■ What you are asked to do: Please repeat exactly the lines below from the one containing "Ag 0 5.719 14.722" down to the one containing "Ag 4.884 2.907 19.519", both included, and nothing else.

Items from a data source
Relaxed surfaces of SnAg5In12 (I422)

Miller indices refer to the conventional cell with roughly a = 7.0 Å, c = 16.9 Å. A slab's termination, or an adsorbate's site, needn't be the most stable one. Unless it was free, the lattice is the bulk crystal's, which may come from another functional.

A (001) slab (10 Ag, 24 In and 2 Sn atoms), relaxed in r2SCAN with the first 22 atoms held:
36
Lattice="6.9864 0 0 0 6.9864 0 0 0 31.5682" pbc="T T F"
In 2.406 1.087 11.492
In 5.899 2.406 11.492
In 1.087 4.58 11.492
In 4.58 5.899 11.492
Ag 0 0 12.868
Ag 3.493 3.493 12.919
In 4.624 0.972 14.275
In 0.972 2.363 14.275
In 6.014 4.624 14.275
In 2.363 6.014 14.275
Ag 0 0 15.784
Sn 3.493 3.493 15.784
In 2.363 0.972 17.293
In 6.014 2.363 17.293
In 0.972 4.624 17.293
In 4.624 6.014 17.293
Ag 3.493 3.493 18.649
Ag 0 0 18.7
In 4.58 1.087 20.076
In 1.087 2.406 20.076
In 5.899 4.58 20.076
In 2.406 5.899 20.076
Sn 0 0 7.282
In 4.544 1.104 8.748
In 1.104 2.443 8.748
In 5.883 4.544 8.748
In 2.443 5.883 8.748
Ag 3.493 3.493 9.968
Ag 0 0 10.163
Ag 3.493 3.493 21.316
Ag 0 0 21.631
In 2.383 1.087 22.874
In 5.9 2.383 22.874
In 1.087 4.603 22.874
In 4.603 5.9 22.874
Ag 3.493 3.493 24.013

A (001) slab (10 Ag, 24 In and 2 Sn atoms), relaxed in r2SCAN with the first 17 atoms held:
36
Lattice="6.9864 0 0 0 6.9864 0 0 0 30.0592" pbc="T T F"
In 2.406 1.087 11.492
In 5.899 2.406 11.492
In 1.087 4.58 11.492
In 4.58 5.899 11.492
Ag 0 0 12.868
Ag 3.493 3.493 12.919
In 4.624 0.972 14.275
In 0.972 2.363 14.275
In 6.014 4.624 14.275
In 2.363 6.014 14.275
Ag 0 0 15.784
Sn 3.493 3.493 15.784
In 2.363 0.972 17.293
In 6.014 2.363 17.293
In 0.972 4.624 17.293
In 4.624 6.014 17.293
Ag 3.493 3.493 18.649
Sn 0 0 7.194
Ag 3.493 3.493 7.502
In 4.549 1.076 8.656
In 1.076 2.438 8.656
In 5.911 4.549 8.656
In 2.438 5.911 8.656
Ag 0 0 10.109
Ag 3.493 3.493 10.203
Ag 0 0 18.728
In 4.562 1.093 20.003
In 1.093 2.424 20.003
In 5.893 4.562 20.003
In 2.424 5.893 20.003
Ag 3.493 3.493 21.536
Ag 0 0 21.58
In 2.424 1.08 22.655
In 5.907 2.424 22.655
In 1.08 4.562 22.655
In 4.562 5.907 22.655

A (110) slab (15 Ag, 36 In and 3 Sn atoms), relaxed in r2SCAN with the first 18 atoms held:
54
Lattice="9.8802 0 0 -4.9401 8.5841 0 0 0 27.8458" pbc="T T F"
In 3.957 1.509 12.14
In 0.983 7.075 12.14
In -0.933 4.292 12.252
In 5.873 4.292 12.252
In 0.983 1.509 12.364
In 3.957 7.075 12.364
In 7.522 1.509 13.739
In -2.582 7.075 13.739
In 2.47 4.292 13.79
Ag 0 0 14.722
Sn 4.94 0 14.722
Ag 0 2.916 14.722
Ag 4.94 2.865 14.722
Ag 0 5.719 14.722
Ag 4.94 5.668 14.722
In 2.358 1.509 15.706
In -2.47 4.292 15.655
In 2.582 7.075 15.706
In -0.261 1.511 6.996
In 5.201 7.073 6.996
In 0.9 4.299 7.334
In 4.04 4.285 7.334
In 6.573 1.554 7.621
In -1.633 7.03 7.621
In 2.66 1.567 8.422
In 2.28 7.017 8.422
In -2.47 4.292 8.829
Ag 4.94 0 9.648
Sn 0 0 9.839
Ag 4.928 2.884 9.821
Ag 0.012 5.7 9.821
Ag -0.017 2.857 9.888
Ag 4.957 5.727 9.888
In 2.47 4.292 10.608
In 7.276 1.406 10.793
In -2.336 7.178 10.793
In 8.932 1.359 17.125
In 0.954 4.281 17.095
In 3.986 4.303 17.095
In -3.992 7.225 17.125
In 5.956 1.572 17.193
In -1.015 7.013 17.193
In 2.537 1.403 18.763
In 2.403 7.181 18.763
In -2.47 4.292 18.851
Ag -0.007 2.838 19.445
Ag 4.947 5.746 19.445
Ag 4.94 0 19.475
Ag 4.884 2.907 19.519
Ag 0.056 5.677 19.519
Sn 0 0 19.945
In 2.47 4.292 20.147
In 7.256 1.527 20.386
In -2.316 7.057 20.386

A (103) slab (15 Ag, 36 In and 3 Sn atoms), relaxed in r2SCAN with the first 18 atoms held:
54
Lattice="6.9864 0 0 -3.4932 13.5465 0 0 0 26.4702" pbc="T T F"
In -1.13 6.469 11.627
In 2.406 1.914 11.761
In 2.521 10.961 11.849
Ag 0 3.659 12.176
Ag 3.493 8.177 12.179
Ag 0 12.695 12.181
In 2.521 5.393 12.508
In 5.899 0.893 12.596
In -1.13 9.885 12.73
In 4.465 3.644 13.941
In 1.13 8.381 13.962
In -2.406 12.758 13.974
Ag 3.493 0.924 14.35
Sn 0 5.474 14.392
Ag 3.493 10.024 14.434
In 1.13 2.568 14.822
In 4.465 7.305 14.843
In 1.087 11.738 14.81
In 5.557 2.442 7.348
In 1.859 6.723 7.314
In -1.62 11.348 7.301
In 2.13 10.964 7.709
Ag 0.028 8.912 7.789
Ag -3.445 13.519 7.835
Ag 3.565 4.41 7.885
In 2.312 1.789 8.216
In -1.171 6.268 8.205
In 4.185 9.059 9.216
In 4.57 0.136 9.456
In 1.046 4.506 9.49
Ag -0.014 1.849 10.029
Ag 3.488 6.348 9.954
Sn 0.01 10.81 10.033
In 1.132 7.93 10.403
In -2.471 12.667 10.405
In 4.611 3.572 10.455
In -1.084 10.005 16.097
In 5.889 1.093 16.208
In 2.512 5.531 16.165
Ag 3.517 2.788 16.499
Ag 0.079 7.296 16.54
Ag 3.516 11.928 16.582
In 2.479 0.002 16.983
In -1.058 4.464 17.328
In 2.63 9.184 17.254
In 1.088 11.795 18.34
In 1.181 2.81 18.362
In 4.781 7.254 18.408
Ag 3.411 4.637 18.737
Ag 0.041 9.118 18.684
Sn 6.906 0.101 19.074
In 1.56 6.756 19.132
In -1.967 11.055 19.126
In 4.24 1.797 19.22

A (116) slab (25 Ag, 60 In and 5 Sn atoms), relaxed in r2SCAN with the first 24 atoms held:
90
Lattice="9.8802 0 0 0 17.1268 0 0 0 25.9298" pbc="T T F"
In 2.358 4.425 11.166
In 2.582 10.212 11.302
In 2.47 15.838 11.259
In 7.522 2.723 12.152
In 7.41 14.224 12.194
In 7.298 8.51 12.288
In 0.983 1.533 12.841
Ag 4.94 15.721 12.918
In 3.957 1.339 12.953
Ag 0 4.33 12.965
Sn 4.94 4.33 12.965
In 3.957 7.321 12.976
Ag 0 10.041 12.968
Ag 4.94 10.066 13.012
In 0.933 12.893 12.965
In 4.008 12.893 12.965
Ag 0 15.746 12.962
In 0.983 7.127 13.089
In 7.298 0.15 13.642
In 7.41 11.563 13.735
In 7.522 5.937 13.778
In 2.582 15.575 14.628
In 2.47 9.949 14.67
In 2.358 4.235 14.764
In 7.34 0.018 7.635
In 7.416 5.676 7.573
In 0.622 4.253 7.796
In 0.701 10.065 7.761
In 7.511 11.463 7.763
In 4.166 4.281 7.94
Sn 4.784 12.903 7.886
In 0.771 15.736 7.976
Ag 4.95 1.479 8.142
Ag 4.965 7.066 8.116
Ag 9.848 7.1 8.057
In 3.813 9.819 8.084
In 3.885 15.954 8.114
Ag 9.825 1.359 8.157
Ag 0.008 12.873 8.209
In 7.304 8.653 8.378
In 7.401 2.948 8.632
In 7.461 14.457 8.728
In 2.505 6.859 9.437
In 2.449 1.487 9.592
In 2.381 12.775 9.767
Ag 4.994 2.91 10.538
Ag 9.856 2.913 10.472
Ag 4.956 8.611 10.532
Sn 9.864 8.626 10.492
In 5.816 11.425 10.547
Ag 4.977 14.259 10.479
In 5.836 0.035 10.577
In 8.911 0.045 10.612
In 8.937 5.647 10.562
In 5.958 5.884 10.567
Ag 9.878 14.387 10.557
In 8.851 11.611 10.701
In 8.851 14.176 15.229
In 8.911 8.615 15.318
Ag 4.956 0.049 15.398
Sn 9.864 0.034 15.438
In 5.958 2.776 15.363
In 8.937 3.013 15.368
Ag 4.994 5.75 15.392
In 5.836 8.625 15.353
Ag 9.878 11.399 15.373
In 5.816 14.362 15.383
Ag 9.856 5.747 15.458
Ag 4.977 11.528 15.45
In 2.381 13.012 16.163
In 2.449 7.173 16.338
In 2.505 1.801 16.493
In 7.461 11.33 17.202
In 7.401 5.712 17.297
In 7.304 0.007 17.552
Ag 0.008 12.914 17.721
Ag 4.965 1.594 17.814
Ag 4.95 7.181 17.788
Ag 9.825 7.301 17.772
In 3.885 9.833 17.815
In 3.813 15.967 17.845
Ag 9.848 1.56 17.873
In 4.166 4.379 17.99
In 0.771 10.051 17.954
Sn 4.784 12.884 18.043
In 0.622 4.407 18.134
In 7.511 14.324 18.167
In 0.701 15.721 18.169
In 7.34 8.642 18.295
In 7.416 2.984 18.357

■ Exercise solution:
Ag 0 5.719 14.722
Ag 4.94 5.668 14.722
In 2.358 1.509 15.706
In -2.47 4.292 15.655
In 2.582 7.075 15.706
In -0.261 1.511 6.996
In 5.201 7.073 6.996
In 0.9 4.299 7.334
In 4.04 4.285 7.334
In 6.573 1.554 7.621
In -1.633 7.03 7.621
In 2.66 1.567 8.422
In 2.28 7.017 8.422
In -2.47 4.292 8.829
Ag 4.94 0 9.648
Sn 0 0 9.839
Ag 4.928 2.884 9.821
Ag 0.012 5.7 9.821
Ag -0.017 2.857 9.888
Ag 4.957 5.727 9.888
In 2.47 4.292 10.608
In 7.276 1.406 10.793
In -2.336 7.178 10.793
In 8.932 1.359 17.125
In 0.954 4.281 17.095
In 3.986 4.303 17.095
In -3.992 7.225 17.125
In 5.956 1.572 17.193
In -1.015 7.013 17.193
In 2.537 1.403 18.763
In 2.403 7.181 18.763
In -2.47 4.292 18.851
Ag -0.007 2.838 19.445
Ag 4.947 5.746 19.445
Ag 4.94 0 19.475
Ag 4.884 2.907 19.519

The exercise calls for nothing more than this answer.